• [Brief] The answer consists solely of the data below, reproduced exactly.

• [Dataset section]
■ ■ ■ ■
Simulation summary

Compound  System  Method  Remark  Result
amorphous SiO2 with 4.1 OH per 100 Å² of surface  reaction Mo(CO)6 → Mo(CO)5* + CO at a full inhibitor layer of butyltrihydroxysilane (bound by Si(nBu)(OH)3 + H* → SiC4H11O2* + H2O; 2.8 per nm²), less one molecule per cell,, 1.45 nm² cell, gas at 10 Pa  transition-state theory on optB88-vdW//r2SCAN+rVV10  not checked against measurements; an unconfirmed saddle; one patch of a glass that a learned potential made; the slab has a lower form; with estimated vibrations  log k (base 10, k in s⁻¹) for the surface reaction from the adsorbed state at 250 °C -0.6
beta-carborundum  W dopant on a C site, with the pure elements as reservoirs  r2SCAN with HSE06 band edges  not checked against measurements  defect formation energy E^f for a mid-gap Fermi level 8.08 eV; energetically most favorable charge state, Fermi level halfway between VBM and CBM 2 e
■ ■ ■ ■
• [Task answer]
Simulation summary

Compound  System  Method  Remark  Result
amorphous SiO2 with 4.1 OH per 100 Å² of surface  reaction Mo(CO)6 → Mo(CO)5* + CO at a full inhibitor layer of butyltrihydroxysilane (bound by Si(nBu)(OH)3 + H* → SiC4H11O2* + H2O; 2.8 per nm²), less one molecule per cell,, 1.45 nm² cell, gas at 10 Pa  transition-state theory on optB88-vdW//r2SCAN+rVV10  not checked against measurements; an unconfirmed saddle; one patch of a glass that a learned potential made; the slab has a lower form; with estimated vibrations  log k (base 10, k in s⁻¹) for the surface reaction from the adsorbed state at 250 °C -0.6
beta-carborundum  W dopant on a C site, with the pure elements as reservoirs  r2SCAN with HSE06 band edges  not checked against measurements  defect formation energy E^f for a mid-gap Fermi level 8.08 eV; energetically most favorable charge state, Fermi level halfway between VBM and CBM 2 e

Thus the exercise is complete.